• Problem requirements
The entries below should be transcribed exactly, every one of them.

Dataset entries:

Content starts

Learned estimates of DFT results for real and hypothetical materials (not simulated directly).

formula, symmetry, theory, result
BaNiIr2, "R3m, rhombohedral", ML-DFT-r2SCAN, plasma energy ħω_p 3.5 eV
BaAg4Zn4, "I4/m, tetragonal", ML-DFT-r2SCAN, plasma energy ħω_p 4.8 eV
SrCu4Y4, I4/m, ML-DFT-r2SCAN, plasma energy ħω_p 2.7 eV
La2ScRh3Sn4, "P-4m2, tetragonal", ML-DFT-r2SCAN, plasma energy ħω_p 3.5 eV
Y3Sc3Cu8Ir6, "F-43m, cubic", ML-DFT-r2SCAN, plasma energy ħω_p 2.4 eV
Ag2HgIn, "Pmmn, orthorhombic", ML-DFT-r2SCAN, r2SCAN plasma frequency 7.3 eV
Zr2SiBi2, "R-3m, rhombohedral", ML-r2SCAN+rVV10, plasma energy ħω_p 3.9 eV
Ca2Mg3Pt2Ga, "Cm, monoclinic", ML-DFT-r2SCAN, plasma energy ħω_p 4.1 eV
Cu2ZnNiO5, C2/m, ML-r2SCAN+U, plasma energy ħω_p 1.2 eV
BaPdSnCo, "Cmcm, orthorhombic", ML-r2SCAN+rVV10, plasma energy ħω_p 2.4 eV
PtBi2 (platinum dibismuthide), "P-3m1, trigonal", ML-r2SCAN+rVV10, plasma energy ħω_p 5.2 eV
BaLi2AsSe4, I222, ML-r2SCAN+rVV10, plasma energy ħω_p 1.5 eV
CaZn2In, Pmma, ML-DFT-r2SCAN, plasma energy ħω_p 5.4 eV
Hf3Te4, P63/m, "ML-r2SCAN, from the Fermi surface", ⟨ħω_p⟩ 1.8 eV
Sm5Ga3, "I4/mcm, tetragonal", ML-DFT-r2SCAN, plasma energy ħω_p 1.9 eV
Mg4MnPd15, "P4/mmm, tetragonal", ML-DFT-r2SCAN, plasma energy ħω_p 4.6 eV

Content ends

• Response area
Learned estimates of DFT results for real and hypothetical materials (not simulated directly).

formula, symmetry, theory, result
BaNiIr2, "R3m, rhombohedral", ML-DFT-r2SCAN, plasma energy ħω_p 3.5 eV
BaAg4Zn4, "I4/m, tetragonal", ML-DFT-r2SCAN, plasma energy ħω_p 4.8 eV
SrCu4Y4, I4/m, ML-DFT-r2SCAN, plasma energy ħω_p 2.7 eV
La2ScRh3Sn4, "P-4m2, tetragonal", ML-DFT-r2SCAN, plasma energy ħω_p 3.5 eV
Y3Sc3Cu8Ir6, "F-43m, cubic", ML-DFT-r2SCAN, plasma energy ħω_p 2.4 eV
Ag2HgIn, "Pmmn, orthorhombic", ML-DFT-r2SCAN, r2SCAN plasma frequency 7.3 eV
Zr2SiBi2, "R-3m, rhombohedral", ML-r2SCAN+rVV10, plasma energy ħω_p 3.9 eV
Ca2Mg3Pt2Ga, "Cm, monoclinic", ML-DFT-r2SCAN, plasma energy ħω_p 4.1 eV
Cu2ZnNiO5, C2/m, ML-r2SCAN+U, plasma energy ħω_p 1.2 eV
BaPdSnCo, "Cmcm, orthorhombic", ML-r2SCAN+rVV10, plasma energy ħω_p 2.4 eV
PtBi2 (platinum dibismuthide), "P-3m1, trigonal", ML-r2SCAN+rVV10, plasma energy ħω_p 5.2 eV
BaLi2AsSe4, I222, ML-r2SCAN+rVV10, plasma energy ħω_p 1.5 eV
CaZn2In, Pmma, ML-DFT-r2SCAN, plasma energy ħω_p 5.4 eV
Hf3Te4, P63/m, "ML-r2SCAN, from the Fermi surface", ⟨ħω_p⟩ 1.8 eV
Sm5Ga3, "I4/mcm, tetragonal", ML-DFT-r2SCAN, plasma energy ħω_p 1.9 eV
Mg4MnPd15, "P4/mmm, tetragonal", ML-DFT-r2SCAN, plasma energy ħω_p 4.6 eV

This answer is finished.